## What you need to do
Repeat only the stretch of lines below that runs from the line with "We ran DFT-r2SCAN on barium" through the line with "We ran r2SCAN+rVV10 on zinc", unaltered.

## Data records
Simulation summary

We ran DFT-r2SCAN on scandium titanium nitride (ScTiN2) [P4/nmm, #129] and found that its mass per unit volume is 4.85 g cm⁻³, its energy relative to competing phases is 31 meV/atom, its cohesive energy (E_coh) is 6.61 eV/atom and its DOS at EF is 0.29 per eV per atom.

When Ti3Al [I4/mmm] is calculated with DFT-r2SCAN, the mass per unit volume is 4.22 g cm⁻³, the energy relative to competing phases is 26 meV/atom and the DOS at EF is 0.73 per eV per atom. In the lab, Ti3Al (P63/mmc) shows a density of 4.2 g/cm³.

We ran DFT-r2SCAN on barium zinc silicide (BaZnSi) [P-6m2, #187] and found that its mass per unit volume is 4.78 g cm⁻³, its energy relative to competing phases is -28 meV/atom, its cohesive energy (E_coh) is 3.19 eV/atom and its DOS at EF is 0.26 per eV per atom.

We ran DFT-r2SCAN on Co16Si7BP8 [P1, #1] and found that its mass per unit volume is 6.53 g cm⁻³, its energy relative to competing phases is 36 meV/atom, its cohesive energy (E_coh) is 4.89 eV/atom and its DOS at EF is 0.18 per eV per atom.

We ran DFT-r2SCAN on CaZnGeO4 [Pnma, #62] and found that its mass per unit volume is 4.45 g cm⁻³, its energy relative to competing phases is 18 meV/atom and its cohesive energy (E_coh) is 4.95 eV/atom.

We ran r2SCAN+rVV10 on zinc beryllium selenide (Zn3BeSe4) [I-42m, #121] and found that its mass per unit volume is 5.16 g cm⁻³, its energy relative to competing phases is 9 meV/atom and its cohesive energy (E_coh) is 3.32 eV/atom.

We ran r2SCAN+rVV10 on Cd31CmPTe23S8 [Cm, #8] and found that its mass per unit volume is 5.67 g cm⁻³, its energy relative to competing phases is 40 meV/atom and its cohesive energy (E_coh) is 2.63 eV/atom.

When Ba3SiTe5 [Pna21, #33] is calculated with DFT-r2SCAN, the mass per unit volume is 5.01 g cm⁻³, the energy relative to competing phases is 36 meV/atom and the cohesive energy (E_coh) is 3.89 eV/atom.

When RaSr2(O2)3 [C2/c, #15] is calculated with DFT-r2SCAN, the mass per unit volume is 5.87 g cm⁻³, the energy relative to competing phases is 25 meV/atom and the cohesive energy (E_coh) is 4.48 eV/atom.

We ran DFT-r2SCAN on lutetium copper oxide (LuCuO2) [R-3m, #166] and found that its mass per unit volume is 7.76 g cm⁻³, its energy relative to competing phases is 31 meV/atom and its cohesive energy (E_coh) is 6.05 eV/atom.

We ran DFT (LDA) on PdAu10ZnTl6As4P8 [Pm, #6] and found that its mass per unit volume is 10.35 g cm⁻³, its energy relative to competing phases is 86 meV/atom and its DOS at EF is 0.28 per eV per atom.

When InGa4Sb5 [R3m] is calculated with r2SCAN+rVV10, the mass per unit volume is 5.60 g cm⁻³, the energy relative to competing phases is 15 meV/atom and the cohesive energy (E_coh) is 3.05 eV/atom.

We ran DFT-r2SCAN on scandium tungsten nitride (Sc6WN8) [Fmm2, #42] and found that its mass per unit volume is 5.29 g cm⁻³, its energy relative to competing phases is 48 meV/atom and its cohesive energy (E_coh) is 6.48 eV/atom.

We ran DFT-r2SCAN on tantalum gold carbide (Ta2Au2C) [P-3m1, #164] and found that its mass per unit volume is 16.50 g cm⁻³, its energy relative to competing phases is 17 meV/atom, its cohesive energy (E_coh) is 6.44 eV/atom and its DOS at EF is 0.44 per eV per atom.

We ran DFT-r2SCAN on manganese mononitride [P63/mmc, #194] and found that its mass per unit volume is 6.17 g cm⁻³, its energy relative to competing phases is 90 meV/atom, its cohesive energy (E_coh) is 4.51 eV/atom and its DOS at EF is 0.20 per eV per atom.

When Sc2ZrCo intermetallic [Pnma, #62] is calculated with DFT-r2SCAN, the mass per unit volume is 4.95 g cm⁻³, the energy relative to competing phases is 52 meV/atom, the cohesive energy (E_coh) is 4.73 eV/atom and the DOS at EF is 1.01 per eV per atom.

## Solution
We ran DFT-r2SCAN on barium zinc silicide (BaZnSi) [P-6m2, #187] and found that its mass per unit volume is 4.78 g cm⁻³, its energy relative to competing phases is -28 meV/atom, its cohesive energy (E_coh) is 3.19 eV/atom and its DOS at EF is 0.26 per eV per atom.

We ran DFT-r2SCAN on Co16Si7BP8 [P1, #1] and found that its mass per unit volume is 6.53 g cm⁻³, its energy relative to competing phases is 36 meV/atom, its cohesive energy (E_coh) is 4.89 eV/atom and its DOS at EF is 0.18 per eV per atom.

We ran DFT-r2SCAN on CaZnGeO4 [Pnma, #62] and found that its mass per unit volume is 4.45 g cm⁻³, its energy relative to competing phases is 18 meV/atom and its cohesive energy (E_coh) is 4.95 eV/atom.

We ran r2SCAN+rVV10 on zinc beryllium selenide (Zn3BeSe4) [I-42m, #121] and found that its mass per unit volume is 5.16 g cm⁻³, its energy relative to competing phases is 9 meV/atom and its cohesive energy (E_coh) is 3.32 eV/atom.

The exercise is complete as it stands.